Task brief: Write out all the data again, exactly as shown.

Material provided:
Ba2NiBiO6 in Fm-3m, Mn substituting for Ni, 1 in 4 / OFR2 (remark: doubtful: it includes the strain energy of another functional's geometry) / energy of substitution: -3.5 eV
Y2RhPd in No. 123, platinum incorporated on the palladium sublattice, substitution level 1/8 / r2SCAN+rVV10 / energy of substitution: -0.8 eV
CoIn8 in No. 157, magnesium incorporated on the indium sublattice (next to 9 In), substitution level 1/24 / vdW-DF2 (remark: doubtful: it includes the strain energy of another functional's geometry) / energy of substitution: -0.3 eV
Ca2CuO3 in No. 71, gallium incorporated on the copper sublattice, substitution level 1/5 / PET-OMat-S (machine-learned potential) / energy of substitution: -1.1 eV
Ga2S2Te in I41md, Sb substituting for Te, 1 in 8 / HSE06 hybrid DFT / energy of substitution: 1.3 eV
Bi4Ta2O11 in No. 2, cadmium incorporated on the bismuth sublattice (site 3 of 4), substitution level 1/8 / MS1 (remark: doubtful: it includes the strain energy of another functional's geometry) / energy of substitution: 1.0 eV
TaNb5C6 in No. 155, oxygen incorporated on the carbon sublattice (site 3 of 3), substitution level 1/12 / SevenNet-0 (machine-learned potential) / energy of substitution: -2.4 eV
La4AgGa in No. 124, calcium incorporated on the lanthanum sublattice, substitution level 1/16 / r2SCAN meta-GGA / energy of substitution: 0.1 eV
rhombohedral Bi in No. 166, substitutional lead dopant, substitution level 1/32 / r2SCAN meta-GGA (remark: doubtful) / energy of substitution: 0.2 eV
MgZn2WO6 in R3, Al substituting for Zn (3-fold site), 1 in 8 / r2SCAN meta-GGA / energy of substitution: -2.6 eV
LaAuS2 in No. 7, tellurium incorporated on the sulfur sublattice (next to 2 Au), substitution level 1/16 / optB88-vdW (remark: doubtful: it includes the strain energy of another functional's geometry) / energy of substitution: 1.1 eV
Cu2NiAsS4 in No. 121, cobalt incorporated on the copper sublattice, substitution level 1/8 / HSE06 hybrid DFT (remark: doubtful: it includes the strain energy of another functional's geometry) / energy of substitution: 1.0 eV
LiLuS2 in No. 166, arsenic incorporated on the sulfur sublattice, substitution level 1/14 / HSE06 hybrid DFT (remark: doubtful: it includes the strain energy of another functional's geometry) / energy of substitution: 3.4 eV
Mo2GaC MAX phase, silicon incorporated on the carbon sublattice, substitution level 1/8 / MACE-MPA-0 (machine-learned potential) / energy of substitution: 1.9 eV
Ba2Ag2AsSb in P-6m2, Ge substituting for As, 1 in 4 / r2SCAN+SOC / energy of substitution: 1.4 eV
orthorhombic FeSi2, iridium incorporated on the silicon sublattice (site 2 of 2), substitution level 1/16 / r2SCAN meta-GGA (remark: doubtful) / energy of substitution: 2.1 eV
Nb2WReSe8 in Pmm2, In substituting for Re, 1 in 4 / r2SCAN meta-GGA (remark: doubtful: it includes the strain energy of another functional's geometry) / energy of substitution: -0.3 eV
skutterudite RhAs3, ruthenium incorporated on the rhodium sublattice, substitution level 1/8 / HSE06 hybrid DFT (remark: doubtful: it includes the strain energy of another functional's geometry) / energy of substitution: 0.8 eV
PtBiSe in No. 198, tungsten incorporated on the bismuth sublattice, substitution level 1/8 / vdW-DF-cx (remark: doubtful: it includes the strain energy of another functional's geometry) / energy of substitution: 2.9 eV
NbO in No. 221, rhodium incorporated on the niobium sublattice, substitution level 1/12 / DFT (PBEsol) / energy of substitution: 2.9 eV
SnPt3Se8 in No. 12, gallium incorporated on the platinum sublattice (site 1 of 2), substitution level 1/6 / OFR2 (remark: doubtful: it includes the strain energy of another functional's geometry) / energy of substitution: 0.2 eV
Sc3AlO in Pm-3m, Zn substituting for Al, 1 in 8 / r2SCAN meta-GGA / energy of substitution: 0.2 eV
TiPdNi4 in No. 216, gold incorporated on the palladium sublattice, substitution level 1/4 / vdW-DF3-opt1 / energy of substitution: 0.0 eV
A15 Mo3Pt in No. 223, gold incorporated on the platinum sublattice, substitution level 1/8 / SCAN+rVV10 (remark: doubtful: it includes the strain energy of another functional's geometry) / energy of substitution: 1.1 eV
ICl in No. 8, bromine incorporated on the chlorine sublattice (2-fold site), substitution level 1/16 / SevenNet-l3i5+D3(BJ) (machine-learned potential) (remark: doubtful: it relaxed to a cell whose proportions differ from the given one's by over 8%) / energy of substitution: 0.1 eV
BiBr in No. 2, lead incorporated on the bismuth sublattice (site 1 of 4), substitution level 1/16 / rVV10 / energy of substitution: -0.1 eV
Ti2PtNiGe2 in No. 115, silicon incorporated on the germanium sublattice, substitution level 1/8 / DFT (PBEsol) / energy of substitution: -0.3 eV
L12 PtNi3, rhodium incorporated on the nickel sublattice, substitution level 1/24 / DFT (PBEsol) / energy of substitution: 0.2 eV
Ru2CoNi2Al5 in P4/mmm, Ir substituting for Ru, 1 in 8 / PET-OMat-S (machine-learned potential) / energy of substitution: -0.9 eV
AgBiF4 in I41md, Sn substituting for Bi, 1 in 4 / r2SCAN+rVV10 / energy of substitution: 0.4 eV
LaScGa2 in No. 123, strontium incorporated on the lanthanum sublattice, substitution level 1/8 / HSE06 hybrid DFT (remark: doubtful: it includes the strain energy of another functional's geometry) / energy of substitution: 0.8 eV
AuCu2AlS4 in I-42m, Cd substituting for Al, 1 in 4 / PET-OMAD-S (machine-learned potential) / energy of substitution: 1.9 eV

Task solution:
Ba2NiBiO6 in Fm-3m, Mn substituting for Ni, 1 in 4 / OFR2 (remark: doubtful: it includes the strain energy of another functional's geometry) / energy of substitution: -3.5 eV
Y2RhPd in No. 123, platinum incorporated on the palladium sublattice, substitution level 1/8 / r2SCAN+rVV10 / energy of substitution: -0.8 eV
CoIn8 in No. 157, magnesium incorporated on the indium sublattice (next to 9 In), substitution level 1/24 / vdW-DF2 (remark: doubtful: it includes the strain energy of another functional's geometry) / energy of substitution: -0.3 eV
Ca2CuO3 in No. 71, gallium incorporated on the copper sublattice, substitution level 1/5 / PET-OMat-S (machine-learned potential) / energy of substitution: -1.1 eV
Ga2S2Te in I41md, Sb substituting for Te, 1 in 8 / HSE06 hybrid DFT / energy of substitution: 1.3 eV
Bi4Ta2O11 in No. 2, cadmium incorporated on the bismuth sublattice (site 3 of 4), substitution level 1/8 / MS1 (remark: doubtful: it includes the strain energy of another functional's geometry) / energy of substitution: 1.0 eV
TaNb5C6 in No. 155, oxygen incorporated on the carbon sublattice (site 3 of 3), substitution level 1/12 / SevenNet-0 (machine-learned potential) / energy of substitution: -2.4 eV
La4AgGa in No. 124, calcium incorporated on the lanthanum sublattice, substitution level 1/16 / r2SCAN meta-GGA / energy of substitution: 0.1 eV
rhombohedral Bi in No. 166, substitutional lead dopant, substitution level 1/32 / r2SCAN meta-GGA (remark: doubtful) / energy of substitution: 0.2 eV
MgZn2WO6 in R3, Al substituting for Zn (3-fold site), 1 in 8 / r2SCAN meta-GGA / energy of substitution: -2.6 eV
LaAuS2 in No. 7, tellurium incorporated on the sulfur sublattice (next to 2 Au), substitution level 1/16 / optB88-vdW (remark: doubtful: it includes the strain energy of another functional's geometry) / energy of substitution: 1.1 eV
Cu2NiAsS4 in No. 121, cobalt incorporated on the copper sublattice, substitution level 1/8 / HSE06 hybrid DFT (remark: doubtful: it includes the strain energy of another functional's geometry) / energy of substitution: 1.0 eV
LiLuS2 in No. 166, arsenic incorporated on the sulfur sublattice, substitution level 1/14 / HSE06 hybrid DFT (remark: doubtful: it includes the strain energy of another functional's geometry) / energy of substitution: 3.4 eV
Mo2GaC MAX phase, silicon incorporated on the carbon sublattice, substitution level 1/8 / MACE-MPA-0 (machine-learned potential) / energy of substitution: 1.9 eV
Ba2Ag2AsSb in P-6m2, Ge substituting for As, 1 in 4 / r2SCAN+SOC / energy of substitution: 1.4 eV
orthorhombic FeSi2, iridium incorporated on the silicon sublattice (site 2 of 2), substitution level 1/16 / r2SCAN meta-GGA (remark: doubtful) / energy of substitution: 2.1 eV
Nb2WReSe8 in Pmm2, In substituting for Re, 1 in 4 / r2SCAN meta-GGA (remark: doubtful: it includes the strain energy of another functional's geometry) / energy of substitution: -0.3 eV
skutterudite RhAs3, ruthenium incorporated on the rhodium sublattice, substitution level 1/8 / HSE06 hybrid DFT (remark: doubtful: it includes the strain energy of another functional's geometry) / energy of substitution: 0.8 eV
PtBiSe in No. 198, tungsten incorporated on the bismuth sublattice, substitution level 1/8 / vdW-DF-cx (remark: doubtful: it includes the strain energy of another functional's geometry) / energy of substitution: 2.9 eV
NbO in No. 221, rhodium incorporated on the niobium sublattice, substitution level 1/12 / DFT (PBEsol) / energy of substitution: 2.9 eV
SnPt3Se8 in No. 12, gallium incorporated on the platinum sublattice (site 1 of 2), substitution level 1/6 / OFR2 (remark: doubtful: it includes the strain energy of another functional's geometry) / energy of substitution: 0.2 eV
Sc3AlO in Pm-3m, Zn substituting for Al, 1 in 8 / r2SCAN meta-GGA / energy of substitution: 0.2 eV
TiPdNi4 in No. 216, gold incorporated on the palladium sublattice, substitution level 1/4 / vdW-DF3-opt1 / energy of substitution: 0.0 eV
A15 Mo3Pt in No. 223, gold incorporated on the platinum sublattice, substitution level 1/8 / SCAN+rVV10 (remark: doubtful: it includes the strain energy of another functional's geometry) / energy of substitution: 1.1 eV
ICl in No. 8, bromine incorporated on the chlorine sublattice (2-fold site), substitution level 1/16 / SevenNet-l3i5+D3(BJ) (machine-learned potential) (remark: doubtful: it relaxed to a cell whose proportions differ from the given one's by over 8%) / energy of substitution: 0.1 eV
BiBr in No. 2, lead incorporated on the bismuth sublattice (site 1 of 4), substitution level 1/16 / rVV10 / energy of substitution: -0.1 eV
Ti2PtNiGe2 in No. 115, silicon incorporated on the germanium sublattice, substitution level 1/8 / DFT (PBEsol) / energy of substitution: -0.3 eV
L12 PtNi3, rhodium incorporated on the nickel sublattice, substitution level 1/24 / DFT (PBEsol) / energy of substitution: 0.2 eV
Ru2CoNi2Al5 in P4/mmm, Ir substituting for Ru, 1 in 8 / PET-OMat-S (machine-learned potential) / energy of substitution: -0.9 eV
AgBiF4 in I41md, Sn substituting for Bi, 1 in 4 / r2SCAN+rVV10 / energy of substitution: 0.4 eV
LaScGa2 in No. 123, strontium incorporated on the lanthanum sublattice, substitution level 1/8 / HSE06 hybrid DFT (remark: doubtful: it includes the strain energy of another functional's geometry) / energy of substitution: 0.8 eV
AuCu2AlS4 in I-42m, Cd substituting for Al, 1 in 4 / PET-OMAD-S (machine-learned potential) / energy of substitution: 1.9 eV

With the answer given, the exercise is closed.